Task details: Once you find the line that contains "ML-r²SCAN results", transcribe it and each line after it through the end of the listing, exactly as written.

Data provided:
## MgPt2Au5 [Immm]
ML-r²SCAN results
enthalpy of formation: -0.22 eV atom⁻¹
According to ML-DFT-r2SCAN, NaVF<sub>6</sub> (Pmn2<sub>1</sub>) has a m*<sub>DOS</sub> (electrons) of 24.7 m_0. According to ML-DFT-r2SCAN, Rb<sub>2</sub>Ca<sub>2</sub>NpO<sub>6</sub> (C2/m) has a m*<sub>DOS</sub> (electrons) of 14.7 m_0. According to ML-r²SCAN+rVV10, PbS<sub>2</sub> (lead disulfide) (Pnnm) has a m*<sub>DOS</sub> (electrons) of 1.30 m_0. According to ML-DFT-r2SCAN, Mg<sub>3</sub>Cd<sub>3</sub>Te<sub>2</sub>O<sub>10</sub> (R3c) has a m*<sub>DOS</sub> (electrons) of 0.80 m_0.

Problem solution:
ML-r²SCAN results
enthalpy of formation: -0.22 eV atom⁻¹
According to ML-DFT-r2SCAN, NaVF<sub>6</sub> (Pmn2<sub>1</sub>) has a m*<sub>DOS</sub> (electrons) of 24.7 m_0. According to ML-DFT-r2SCAN, Rb<sub>2</sub>Ca<sub>2</sub>NpO<sub>6</sub> (C2/m) has a m*<sub>DOS</sub> (electrons) of 14.7 m_0. According to ML-r²SCAN+rVV10, PbS<sub>2</sub> (lead disulfide) (Pnnm) has a m*<sub>DOS</sub> (electrons) of 1.30 m_0. According to ML-DFT-r2SCAN, Mg<sub>3</sub>Cd<sub>3</sub>Te<sub>2</sub>O<sub>10</sub> (R3c) has a m*<sub>DOS</sub> (electrons) of 0.80 m_0.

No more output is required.